All lines in the data below carrying the string "r²SCAN" are to be located and copied.

=== Begin Enclosure ===

formula	space group	functional	g(E_F) [per eV per atom]
Tl3Sr	Pm-3m	r²SCAN	0.55
Zr12HfMg3	P4/mmm	r²SCAN	1.06
ZnZrMg	I4mm	r²SCAN	0.53
In7Ni2La3	Cmmm	r²SCAN	0.57
La6Rh2Ir	P21/c	r²SCAN	1.03
Sc2MgRh5B2	P4/mbm	r²SCAN	0.39
Zr2Sc3CaN6	C2/m	r²SCAN	0.14
Cu3Ca2Ra2Tl2O10	Imm2	r2SCAN+U	0.033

=== End Enclosure ===

● Solution to this exercise
Tl3Sr	Pm-3m	r²SCAN	0.55
Zr12HfMg3	P4/mmm	r²SCAN	1.06
ZnZrMg	I4mm	r²SCAN	0.53
In7Ni2La3	Cmmm	r²SCAN	0.57
La6Rh2Ir	P21/c	r²SCAN	1.03
Sc2MgRh5B2	P4/mbm	r²SCAN	0.39
Zr2Sc3CaN6	C2/m	r²SCAN	0.14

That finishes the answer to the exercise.